The word "biaxial" marks the lines to keep; find each one in the data and copy it.

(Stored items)

——————

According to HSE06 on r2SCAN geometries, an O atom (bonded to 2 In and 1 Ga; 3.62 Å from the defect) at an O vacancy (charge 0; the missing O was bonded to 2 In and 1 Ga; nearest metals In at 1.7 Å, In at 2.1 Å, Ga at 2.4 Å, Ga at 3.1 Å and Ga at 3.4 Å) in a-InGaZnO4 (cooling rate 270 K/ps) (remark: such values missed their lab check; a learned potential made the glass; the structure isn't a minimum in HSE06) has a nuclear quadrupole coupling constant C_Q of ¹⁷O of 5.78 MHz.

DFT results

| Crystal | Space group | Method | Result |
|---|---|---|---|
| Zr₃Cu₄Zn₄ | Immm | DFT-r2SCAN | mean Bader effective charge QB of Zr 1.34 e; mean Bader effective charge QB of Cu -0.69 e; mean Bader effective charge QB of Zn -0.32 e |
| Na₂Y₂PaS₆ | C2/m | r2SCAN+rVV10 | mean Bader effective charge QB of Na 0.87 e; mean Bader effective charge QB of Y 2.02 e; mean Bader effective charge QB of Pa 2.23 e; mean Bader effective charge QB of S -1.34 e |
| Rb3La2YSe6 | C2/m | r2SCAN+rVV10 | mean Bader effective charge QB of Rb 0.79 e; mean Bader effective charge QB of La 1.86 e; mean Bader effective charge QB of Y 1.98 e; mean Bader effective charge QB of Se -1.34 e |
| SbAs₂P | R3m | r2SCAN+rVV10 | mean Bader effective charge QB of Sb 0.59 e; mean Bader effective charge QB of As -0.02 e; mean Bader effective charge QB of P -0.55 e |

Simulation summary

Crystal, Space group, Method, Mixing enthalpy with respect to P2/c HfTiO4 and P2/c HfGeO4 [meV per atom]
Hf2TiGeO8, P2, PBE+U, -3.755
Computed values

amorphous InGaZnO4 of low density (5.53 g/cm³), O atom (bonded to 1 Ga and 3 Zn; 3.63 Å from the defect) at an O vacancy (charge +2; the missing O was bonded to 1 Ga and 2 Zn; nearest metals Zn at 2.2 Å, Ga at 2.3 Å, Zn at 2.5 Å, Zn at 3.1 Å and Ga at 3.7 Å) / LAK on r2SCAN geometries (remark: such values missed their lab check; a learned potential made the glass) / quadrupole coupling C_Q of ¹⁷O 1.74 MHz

——————

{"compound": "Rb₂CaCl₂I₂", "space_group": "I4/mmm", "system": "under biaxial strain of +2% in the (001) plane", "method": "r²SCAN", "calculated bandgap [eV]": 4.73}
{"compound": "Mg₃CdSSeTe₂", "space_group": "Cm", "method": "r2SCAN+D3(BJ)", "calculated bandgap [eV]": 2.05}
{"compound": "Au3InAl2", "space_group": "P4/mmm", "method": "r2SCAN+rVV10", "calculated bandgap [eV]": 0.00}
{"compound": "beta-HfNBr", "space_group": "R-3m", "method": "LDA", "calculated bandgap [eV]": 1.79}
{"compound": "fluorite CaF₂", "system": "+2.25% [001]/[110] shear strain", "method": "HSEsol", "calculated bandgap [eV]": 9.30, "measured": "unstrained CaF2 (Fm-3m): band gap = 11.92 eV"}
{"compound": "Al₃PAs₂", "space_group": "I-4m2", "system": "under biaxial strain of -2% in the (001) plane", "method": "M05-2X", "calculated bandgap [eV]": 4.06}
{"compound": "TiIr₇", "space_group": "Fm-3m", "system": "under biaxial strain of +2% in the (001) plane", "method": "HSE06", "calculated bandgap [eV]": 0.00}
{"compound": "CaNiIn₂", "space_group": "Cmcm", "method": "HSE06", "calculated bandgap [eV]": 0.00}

——————

**Response to the exercise**
{"compound": "Rb₂CaCl₂I₂", "space_group": "I4/mmm", "system": "under biaxial strain of +2% in the (001) plane", "method": "r²SCAN", "calculated bandgap [eV]": 4.73}
{"compound": "Al₃PAs₂", "space_group": "I-4m2", "system": "under biaxial strain of -2% in the (001) plane", "method": "M05-2X", "calculated bandgap [eV]": 4.06}
{"compound": "TiIr₇", "space_group": "Fm-3m", "system": "under biaxial strain of +2% in the (001) plane", "method": "HSE06", "calculated bandgap [eV]": 0.00}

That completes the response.